_Work item:_
When a line of the entries contains "spin", please list that line.

_Information supplied:_
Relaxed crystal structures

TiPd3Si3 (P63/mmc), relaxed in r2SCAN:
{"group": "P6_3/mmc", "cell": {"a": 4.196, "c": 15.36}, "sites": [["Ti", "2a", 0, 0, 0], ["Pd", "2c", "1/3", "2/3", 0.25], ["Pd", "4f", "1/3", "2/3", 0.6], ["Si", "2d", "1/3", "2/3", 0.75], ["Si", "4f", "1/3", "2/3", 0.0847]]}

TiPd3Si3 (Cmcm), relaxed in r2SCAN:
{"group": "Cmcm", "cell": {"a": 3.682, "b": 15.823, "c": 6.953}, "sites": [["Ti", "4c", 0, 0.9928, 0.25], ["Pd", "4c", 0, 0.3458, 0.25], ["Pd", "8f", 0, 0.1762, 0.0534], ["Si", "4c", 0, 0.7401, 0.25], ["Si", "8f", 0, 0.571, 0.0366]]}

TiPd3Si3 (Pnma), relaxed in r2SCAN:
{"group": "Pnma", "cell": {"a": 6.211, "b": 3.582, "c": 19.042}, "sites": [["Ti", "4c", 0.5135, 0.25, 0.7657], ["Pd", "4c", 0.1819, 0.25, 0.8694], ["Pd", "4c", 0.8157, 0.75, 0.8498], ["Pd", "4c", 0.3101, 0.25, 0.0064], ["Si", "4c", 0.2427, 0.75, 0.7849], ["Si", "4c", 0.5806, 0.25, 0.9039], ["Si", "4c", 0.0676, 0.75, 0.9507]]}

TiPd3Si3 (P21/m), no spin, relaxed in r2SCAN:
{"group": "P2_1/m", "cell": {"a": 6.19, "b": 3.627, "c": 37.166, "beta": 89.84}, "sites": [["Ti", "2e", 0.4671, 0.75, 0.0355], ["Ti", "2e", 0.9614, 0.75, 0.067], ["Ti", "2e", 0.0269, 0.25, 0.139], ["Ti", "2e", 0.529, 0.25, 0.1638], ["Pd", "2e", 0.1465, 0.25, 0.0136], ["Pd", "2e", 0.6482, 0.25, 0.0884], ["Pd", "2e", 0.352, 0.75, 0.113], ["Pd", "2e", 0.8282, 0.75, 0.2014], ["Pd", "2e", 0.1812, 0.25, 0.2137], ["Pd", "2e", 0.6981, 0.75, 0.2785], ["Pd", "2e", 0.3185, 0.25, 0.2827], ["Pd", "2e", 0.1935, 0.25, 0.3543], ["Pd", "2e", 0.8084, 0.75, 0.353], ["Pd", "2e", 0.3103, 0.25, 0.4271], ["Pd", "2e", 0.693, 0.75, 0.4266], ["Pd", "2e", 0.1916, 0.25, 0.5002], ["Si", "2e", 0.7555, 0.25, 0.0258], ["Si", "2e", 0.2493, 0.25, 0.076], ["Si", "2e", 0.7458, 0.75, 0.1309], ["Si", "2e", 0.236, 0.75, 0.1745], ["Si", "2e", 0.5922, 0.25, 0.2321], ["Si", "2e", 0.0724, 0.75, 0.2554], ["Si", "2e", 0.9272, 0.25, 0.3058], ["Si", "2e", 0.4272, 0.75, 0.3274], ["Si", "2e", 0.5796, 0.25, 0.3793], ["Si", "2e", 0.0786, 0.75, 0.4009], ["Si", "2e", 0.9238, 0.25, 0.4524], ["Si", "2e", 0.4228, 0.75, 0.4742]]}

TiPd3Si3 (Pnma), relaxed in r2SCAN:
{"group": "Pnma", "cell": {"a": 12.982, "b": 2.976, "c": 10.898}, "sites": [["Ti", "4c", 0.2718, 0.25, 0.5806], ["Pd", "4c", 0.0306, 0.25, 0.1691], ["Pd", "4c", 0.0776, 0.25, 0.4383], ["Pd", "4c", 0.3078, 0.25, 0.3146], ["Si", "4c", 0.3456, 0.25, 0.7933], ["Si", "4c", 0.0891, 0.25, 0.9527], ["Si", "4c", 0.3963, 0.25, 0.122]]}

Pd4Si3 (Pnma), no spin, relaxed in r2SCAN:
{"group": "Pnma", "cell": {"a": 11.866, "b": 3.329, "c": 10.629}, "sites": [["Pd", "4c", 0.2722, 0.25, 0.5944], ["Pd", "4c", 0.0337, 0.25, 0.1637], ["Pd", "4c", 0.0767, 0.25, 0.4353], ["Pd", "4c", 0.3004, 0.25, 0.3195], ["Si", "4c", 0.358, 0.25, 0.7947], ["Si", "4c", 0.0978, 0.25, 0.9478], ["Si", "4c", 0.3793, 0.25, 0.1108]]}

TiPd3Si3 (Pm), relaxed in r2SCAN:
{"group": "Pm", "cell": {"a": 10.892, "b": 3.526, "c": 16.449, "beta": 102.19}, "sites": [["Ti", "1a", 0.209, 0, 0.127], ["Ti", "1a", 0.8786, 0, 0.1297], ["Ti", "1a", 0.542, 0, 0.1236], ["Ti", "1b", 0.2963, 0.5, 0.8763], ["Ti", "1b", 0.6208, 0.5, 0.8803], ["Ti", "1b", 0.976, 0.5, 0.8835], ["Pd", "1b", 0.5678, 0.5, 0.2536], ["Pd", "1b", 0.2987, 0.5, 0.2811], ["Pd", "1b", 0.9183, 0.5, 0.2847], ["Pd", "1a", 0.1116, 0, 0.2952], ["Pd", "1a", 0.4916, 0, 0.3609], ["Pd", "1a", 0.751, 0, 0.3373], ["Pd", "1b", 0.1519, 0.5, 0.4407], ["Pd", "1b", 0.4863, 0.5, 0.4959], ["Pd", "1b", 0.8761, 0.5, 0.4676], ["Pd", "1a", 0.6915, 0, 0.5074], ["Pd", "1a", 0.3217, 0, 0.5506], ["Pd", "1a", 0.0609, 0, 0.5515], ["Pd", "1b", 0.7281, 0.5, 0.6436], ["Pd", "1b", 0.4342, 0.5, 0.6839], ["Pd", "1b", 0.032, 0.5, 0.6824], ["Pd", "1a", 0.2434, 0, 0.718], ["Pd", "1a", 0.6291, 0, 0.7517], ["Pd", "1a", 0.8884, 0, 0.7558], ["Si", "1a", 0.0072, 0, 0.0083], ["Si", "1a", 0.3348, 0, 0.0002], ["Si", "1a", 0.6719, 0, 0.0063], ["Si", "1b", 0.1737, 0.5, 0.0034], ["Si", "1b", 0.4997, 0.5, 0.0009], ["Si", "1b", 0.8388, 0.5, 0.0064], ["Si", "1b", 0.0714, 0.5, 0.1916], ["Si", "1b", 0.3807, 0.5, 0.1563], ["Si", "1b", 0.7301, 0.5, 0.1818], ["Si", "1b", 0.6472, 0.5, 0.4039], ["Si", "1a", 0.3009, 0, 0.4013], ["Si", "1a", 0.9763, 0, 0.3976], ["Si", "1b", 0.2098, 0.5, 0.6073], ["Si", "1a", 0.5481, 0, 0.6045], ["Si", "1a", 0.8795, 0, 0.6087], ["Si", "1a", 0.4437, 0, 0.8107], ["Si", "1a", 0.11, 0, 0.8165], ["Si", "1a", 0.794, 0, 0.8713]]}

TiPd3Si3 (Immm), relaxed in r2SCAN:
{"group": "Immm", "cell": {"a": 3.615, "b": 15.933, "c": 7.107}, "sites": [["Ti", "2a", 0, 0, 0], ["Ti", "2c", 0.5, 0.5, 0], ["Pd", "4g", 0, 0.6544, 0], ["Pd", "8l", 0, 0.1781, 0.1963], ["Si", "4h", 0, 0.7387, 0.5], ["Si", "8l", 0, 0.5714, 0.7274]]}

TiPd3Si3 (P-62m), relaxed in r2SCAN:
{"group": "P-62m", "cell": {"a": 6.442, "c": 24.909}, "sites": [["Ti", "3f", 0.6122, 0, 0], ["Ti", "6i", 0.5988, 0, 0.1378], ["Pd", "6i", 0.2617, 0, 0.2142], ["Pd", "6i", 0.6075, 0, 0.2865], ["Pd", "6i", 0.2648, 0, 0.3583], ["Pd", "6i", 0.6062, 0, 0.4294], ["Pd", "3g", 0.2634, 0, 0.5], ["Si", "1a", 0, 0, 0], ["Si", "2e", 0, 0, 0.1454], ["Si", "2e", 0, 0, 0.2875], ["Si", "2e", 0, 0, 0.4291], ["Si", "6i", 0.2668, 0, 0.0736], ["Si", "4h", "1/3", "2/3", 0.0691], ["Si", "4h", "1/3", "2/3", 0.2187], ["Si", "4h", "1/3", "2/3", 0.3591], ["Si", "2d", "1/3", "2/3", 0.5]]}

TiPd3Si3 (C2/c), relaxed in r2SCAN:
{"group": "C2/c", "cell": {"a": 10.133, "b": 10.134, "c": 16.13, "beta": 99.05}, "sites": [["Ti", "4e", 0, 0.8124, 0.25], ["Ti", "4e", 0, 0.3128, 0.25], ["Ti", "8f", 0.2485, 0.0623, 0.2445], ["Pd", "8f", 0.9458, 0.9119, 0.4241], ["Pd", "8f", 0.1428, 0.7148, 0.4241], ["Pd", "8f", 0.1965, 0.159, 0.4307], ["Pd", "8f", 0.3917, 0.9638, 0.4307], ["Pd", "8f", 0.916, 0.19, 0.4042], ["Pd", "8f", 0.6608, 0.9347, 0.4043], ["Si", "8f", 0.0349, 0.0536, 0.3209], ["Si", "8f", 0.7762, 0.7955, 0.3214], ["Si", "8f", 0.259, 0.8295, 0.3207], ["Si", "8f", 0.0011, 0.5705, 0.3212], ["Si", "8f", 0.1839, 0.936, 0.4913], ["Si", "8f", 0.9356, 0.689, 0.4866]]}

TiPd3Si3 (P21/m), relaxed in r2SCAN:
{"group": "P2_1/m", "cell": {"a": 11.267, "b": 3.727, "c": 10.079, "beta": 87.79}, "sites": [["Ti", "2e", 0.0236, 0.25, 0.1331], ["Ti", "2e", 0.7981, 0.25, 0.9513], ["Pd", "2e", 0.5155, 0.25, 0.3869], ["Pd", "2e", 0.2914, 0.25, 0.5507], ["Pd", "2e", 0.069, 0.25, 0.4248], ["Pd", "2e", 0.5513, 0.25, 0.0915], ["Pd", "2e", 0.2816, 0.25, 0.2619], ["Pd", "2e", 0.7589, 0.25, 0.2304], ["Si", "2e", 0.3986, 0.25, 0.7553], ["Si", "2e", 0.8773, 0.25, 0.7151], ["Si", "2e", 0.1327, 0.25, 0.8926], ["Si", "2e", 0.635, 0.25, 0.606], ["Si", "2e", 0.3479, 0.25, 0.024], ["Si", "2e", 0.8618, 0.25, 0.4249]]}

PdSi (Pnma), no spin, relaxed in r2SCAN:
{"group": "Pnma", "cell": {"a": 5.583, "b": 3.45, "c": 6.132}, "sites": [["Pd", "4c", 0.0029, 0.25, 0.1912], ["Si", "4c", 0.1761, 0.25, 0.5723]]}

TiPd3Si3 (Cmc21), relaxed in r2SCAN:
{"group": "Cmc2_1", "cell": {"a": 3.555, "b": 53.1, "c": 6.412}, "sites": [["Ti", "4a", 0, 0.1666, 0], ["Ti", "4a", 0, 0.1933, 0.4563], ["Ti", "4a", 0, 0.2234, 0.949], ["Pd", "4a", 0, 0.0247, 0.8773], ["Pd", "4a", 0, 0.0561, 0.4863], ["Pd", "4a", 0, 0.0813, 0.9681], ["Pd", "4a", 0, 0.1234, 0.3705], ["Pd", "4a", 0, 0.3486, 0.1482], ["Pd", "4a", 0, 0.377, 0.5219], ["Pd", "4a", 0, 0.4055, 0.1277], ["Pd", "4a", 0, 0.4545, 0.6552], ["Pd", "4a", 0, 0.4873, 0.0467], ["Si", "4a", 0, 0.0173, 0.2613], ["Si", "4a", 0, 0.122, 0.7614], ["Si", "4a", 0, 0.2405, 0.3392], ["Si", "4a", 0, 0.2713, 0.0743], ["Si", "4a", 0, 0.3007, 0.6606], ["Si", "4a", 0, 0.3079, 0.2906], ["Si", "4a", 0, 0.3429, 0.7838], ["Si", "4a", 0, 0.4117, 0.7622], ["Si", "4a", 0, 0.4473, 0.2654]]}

_Exercise result:_
TiPd3Si3 (P21/m), no spin, relaxed in r2SCAN:
Pd4Si3 (Pnma), no spin, relaxed in r2SCAN:
PdSi (Pnma), no spin, relaxed in r2SCAN:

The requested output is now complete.